Your goal: Copy, from the data below, every line that has "remark" in it.

Collected data entries:
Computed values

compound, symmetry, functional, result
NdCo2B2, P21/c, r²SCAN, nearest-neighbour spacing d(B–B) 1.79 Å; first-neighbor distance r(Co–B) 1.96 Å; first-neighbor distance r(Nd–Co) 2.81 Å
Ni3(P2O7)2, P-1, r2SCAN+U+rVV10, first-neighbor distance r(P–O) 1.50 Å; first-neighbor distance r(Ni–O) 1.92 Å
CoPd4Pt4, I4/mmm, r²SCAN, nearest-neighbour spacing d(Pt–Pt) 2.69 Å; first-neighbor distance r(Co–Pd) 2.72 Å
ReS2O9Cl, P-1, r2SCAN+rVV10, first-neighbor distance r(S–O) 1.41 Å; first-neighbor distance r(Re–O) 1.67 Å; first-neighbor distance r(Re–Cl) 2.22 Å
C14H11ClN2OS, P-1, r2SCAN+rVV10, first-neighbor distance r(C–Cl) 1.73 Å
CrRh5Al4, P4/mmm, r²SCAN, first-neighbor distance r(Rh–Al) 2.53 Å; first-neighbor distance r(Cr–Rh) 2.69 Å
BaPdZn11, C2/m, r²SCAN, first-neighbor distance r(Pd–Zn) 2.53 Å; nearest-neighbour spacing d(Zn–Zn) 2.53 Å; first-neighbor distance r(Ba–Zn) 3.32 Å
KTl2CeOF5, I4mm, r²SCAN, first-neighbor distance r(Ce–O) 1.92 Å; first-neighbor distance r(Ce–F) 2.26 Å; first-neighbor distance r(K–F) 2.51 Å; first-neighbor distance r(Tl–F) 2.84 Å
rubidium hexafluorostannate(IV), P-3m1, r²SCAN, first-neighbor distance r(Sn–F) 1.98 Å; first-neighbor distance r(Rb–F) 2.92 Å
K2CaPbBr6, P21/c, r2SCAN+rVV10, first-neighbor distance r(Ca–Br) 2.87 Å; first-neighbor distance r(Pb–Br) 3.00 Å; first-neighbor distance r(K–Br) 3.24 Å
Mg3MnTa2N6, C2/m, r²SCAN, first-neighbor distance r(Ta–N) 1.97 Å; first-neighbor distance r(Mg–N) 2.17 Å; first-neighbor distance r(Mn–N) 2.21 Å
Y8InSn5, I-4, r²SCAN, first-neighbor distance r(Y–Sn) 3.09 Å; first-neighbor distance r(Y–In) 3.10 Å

==

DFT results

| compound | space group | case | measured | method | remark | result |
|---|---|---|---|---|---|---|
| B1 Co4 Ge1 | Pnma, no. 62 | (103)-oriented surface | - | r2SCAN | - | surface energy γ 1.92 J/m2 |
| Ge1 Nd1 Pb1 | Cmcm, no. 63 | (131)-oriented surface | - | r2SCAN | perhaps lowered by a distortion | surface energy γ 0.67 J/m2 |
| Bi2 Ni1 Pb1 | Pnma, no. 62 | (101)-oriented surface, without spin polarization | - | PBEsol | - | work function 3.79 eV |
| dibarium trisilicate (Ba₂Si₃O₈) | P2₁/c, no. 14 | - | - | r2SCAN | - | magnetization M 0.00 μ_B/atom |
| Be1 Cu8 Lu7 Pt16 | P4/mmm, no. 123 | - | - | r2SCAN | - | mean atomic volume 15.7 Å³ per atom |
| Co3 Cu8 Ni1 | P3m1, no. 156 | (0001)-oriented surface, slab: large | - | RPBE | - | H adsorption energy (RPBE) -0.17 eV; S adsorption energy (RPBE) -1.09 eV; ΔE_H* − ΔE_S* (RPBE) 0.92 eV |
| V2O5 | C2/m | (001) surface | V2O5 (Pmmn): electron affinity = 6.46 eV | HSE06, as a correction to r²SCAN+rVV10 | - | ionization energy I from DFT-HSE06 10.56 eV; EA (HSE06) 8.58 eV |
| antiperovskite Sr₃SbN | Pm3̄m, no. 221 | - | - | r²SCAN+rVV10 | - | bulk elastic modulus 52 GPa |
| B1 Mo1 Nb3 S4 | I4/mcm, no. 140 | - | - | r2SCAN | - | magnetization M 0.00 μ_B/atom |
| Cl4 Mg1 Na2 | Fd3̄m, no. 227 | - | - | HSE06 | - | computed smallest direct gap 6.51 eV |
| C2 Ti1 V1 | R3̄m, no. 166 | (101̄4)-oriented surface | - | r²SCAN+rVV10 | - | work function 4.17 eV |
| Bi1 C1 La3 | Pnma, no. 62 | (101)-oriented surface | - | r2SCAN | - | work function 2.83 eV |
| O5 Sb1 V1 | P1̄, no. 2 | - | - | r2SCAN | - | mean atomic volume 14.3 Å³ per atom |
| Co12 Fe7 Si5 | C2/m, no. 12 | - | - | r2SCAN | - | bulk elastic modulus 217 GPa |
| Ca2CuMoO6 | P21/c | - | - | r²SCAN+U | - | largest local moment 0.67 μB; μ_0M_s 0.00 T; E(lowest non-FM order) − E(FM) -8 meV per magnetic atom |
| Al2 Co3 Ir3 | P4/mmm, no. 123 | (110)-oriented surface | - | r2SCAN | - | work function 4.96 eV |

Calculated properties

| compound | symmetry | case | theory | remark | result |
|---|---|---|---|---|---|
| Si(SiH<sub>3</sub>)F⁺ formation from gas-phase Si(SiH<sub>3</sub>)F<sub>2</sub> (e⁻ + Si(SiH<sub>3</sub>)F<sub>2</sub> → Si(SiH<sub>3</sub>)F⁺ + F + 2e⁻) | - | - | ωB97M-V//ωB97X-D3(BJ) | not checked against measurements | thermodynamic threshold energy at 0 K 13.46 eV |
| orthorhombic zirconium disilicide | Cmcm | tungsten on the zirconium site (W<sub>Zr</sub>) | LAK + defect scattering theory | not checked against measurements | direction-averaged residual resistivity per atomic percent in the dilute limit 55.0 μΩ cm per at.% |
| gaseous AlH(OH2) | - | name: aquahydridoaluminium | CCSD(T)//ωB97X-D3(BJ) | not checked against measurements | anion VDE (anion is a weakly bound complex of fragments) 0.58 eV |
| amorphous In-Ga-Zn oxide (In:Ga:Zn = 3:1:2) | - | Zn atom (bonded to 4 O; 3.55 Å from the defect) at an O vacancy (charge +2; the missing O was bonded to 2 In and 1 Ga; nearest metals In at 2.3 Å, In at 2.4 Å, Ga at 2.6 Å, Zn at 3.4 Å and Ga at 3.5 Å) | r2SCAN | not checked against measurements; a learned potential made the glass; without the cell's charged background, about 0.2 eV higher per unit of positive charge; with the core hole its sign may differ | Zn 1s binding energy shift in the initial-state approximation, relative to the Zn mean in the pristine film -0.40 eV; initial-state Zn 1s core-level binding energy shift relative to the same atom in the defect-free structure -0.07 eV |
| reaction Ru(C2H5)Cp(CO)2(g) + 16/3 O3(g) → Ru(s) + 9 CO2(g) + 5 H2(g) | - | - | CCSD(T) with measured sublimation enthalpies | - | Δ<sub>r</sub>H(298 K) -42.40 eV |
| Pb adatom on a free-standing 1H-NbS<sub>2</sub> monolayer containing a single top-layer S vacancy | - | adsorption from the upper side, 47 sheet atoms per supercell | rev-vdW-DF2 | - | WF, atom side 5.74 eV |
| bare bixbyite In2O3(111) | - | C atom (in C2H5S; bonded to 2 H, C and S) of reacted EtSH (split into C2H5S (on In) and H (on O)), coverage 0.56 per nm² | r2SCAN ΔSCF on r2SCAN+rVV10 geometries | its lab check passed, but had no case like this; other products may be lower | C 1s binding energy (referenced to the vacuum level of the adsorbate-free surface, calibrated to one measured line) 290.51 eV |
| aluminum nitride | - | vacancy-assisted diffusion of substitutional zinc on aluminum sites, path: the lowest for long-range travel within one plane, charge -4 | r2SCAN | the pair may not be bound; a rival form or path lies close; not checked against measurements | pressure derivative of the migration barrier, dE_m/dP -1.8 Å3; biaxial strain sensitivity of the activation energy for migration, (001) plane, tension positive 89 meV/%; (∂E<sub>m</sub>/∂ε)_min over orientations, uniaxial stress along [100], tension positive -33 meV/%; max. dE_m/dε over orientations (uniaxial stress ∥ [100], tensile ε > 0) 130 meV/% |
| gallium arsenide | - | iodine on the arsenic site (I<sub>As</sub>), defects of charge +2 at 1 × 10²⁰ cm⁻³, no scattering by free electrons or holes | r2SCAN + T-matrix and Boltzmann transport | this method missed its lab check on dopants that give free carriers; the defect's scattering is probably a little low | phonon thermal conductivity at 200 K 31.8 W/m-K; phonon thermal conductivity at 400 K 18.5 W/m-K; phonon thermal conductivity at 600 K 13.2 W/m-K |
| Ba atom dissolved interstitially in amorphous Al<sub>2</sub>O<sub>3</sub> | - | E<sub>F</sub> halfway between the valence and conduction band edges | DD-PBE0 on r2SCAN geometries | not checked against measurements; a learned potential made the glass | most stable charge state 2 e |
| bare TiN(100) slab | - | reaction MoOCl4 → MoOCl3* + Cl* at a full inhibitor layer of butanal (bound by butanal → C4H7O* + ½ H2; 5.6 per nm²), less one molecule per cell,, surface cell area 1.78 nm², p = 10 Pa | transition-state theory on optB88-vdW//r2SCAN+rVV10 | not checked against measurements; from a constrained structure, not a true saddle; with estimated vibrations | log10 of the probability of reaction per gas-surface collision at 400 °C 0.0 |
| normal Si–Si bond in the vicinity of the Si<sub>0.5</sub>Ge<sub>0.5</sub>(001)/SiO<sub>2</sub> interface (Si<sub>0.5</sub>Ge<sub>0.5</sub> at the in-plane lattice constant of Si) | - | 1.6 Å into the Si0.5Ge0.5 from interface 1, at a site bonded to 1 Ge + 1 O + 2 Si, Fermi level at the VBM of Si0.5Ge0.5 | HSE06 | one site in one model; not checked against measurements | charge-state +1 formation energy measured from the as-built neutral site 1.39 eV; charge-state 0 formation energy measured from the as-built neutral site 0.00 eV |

Output below:
| compound | space group | case | measured | method | remark | result |
| compound | symmetry | case | theory | remark | result |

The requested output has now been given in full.